**Work task:**
Retype the data exactly, so that every line matches the original.

**Source material:**
compound; space group; method; result
Re₂BC; P3̄m1; GGA-PBEsol; "G-modulus 282 GPa; Young's modulus 688 GPa"
CaBAsO₅; P3₁; r²SCAN; magnetic moment 0.00 μB/atom
Y3Si4; Cmcm; r²SCAN; magnetic moment 0.00 μB/atom
Y4CuTe3; Pm-3m; r2SCAN+rVV10; "G-modulus 27 GPa; Young's modulus 73 GPa"
ScGa₂As₂Te₂; P3̄m1; r2SCAN+rVV10; B0 33 GPa
Ac4SbSi2O8F; P21/m; r²SCAN; "G-modulus 41 GPa; Young's modulus 108 GPa"
Sm₂BiSb(101̄1); P6₃/mmc; r²SCAN; surface energy γ 0.90 J/m2
Sc3Mo8N16; R-3m; r²SCAN; volume per atom 10.1 Å3/atom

**Response area:**
compound; space group; method; result
Re₂BC; P3̄m1; GGA-PBEsol; "G-modulus 282 GPa; Young's modulus 688 GPa"
CaBAsO₅; P3₁; r²SCAN; magnetic moment 0.00 μB/atom
Y3Si4; Cmcm; r²SCAN; magnetic moment 0.00 μB/atom
Y4CuTe3; Pm-3m; r2SCAN+rVV10; "G-modulus 27 GPa; Young's modulus 73 GPa"
ScGa₂As₂Te₂; P3̄m1; r2SCAN+rVV10; B0 33 GPa
Ac4SbSi2O8F; P21/m; r²SCAN; "G-modulus 41 GPa; Young's modulus 108 GPa"
Sm₂BiSb(101̄1); P6₃/mmc; r²SCAN; surface energy γ 0.90 J/m2
Sc3Mo8N16; R-3m; r²SCAN; volume per atom 10.1 Å3/atom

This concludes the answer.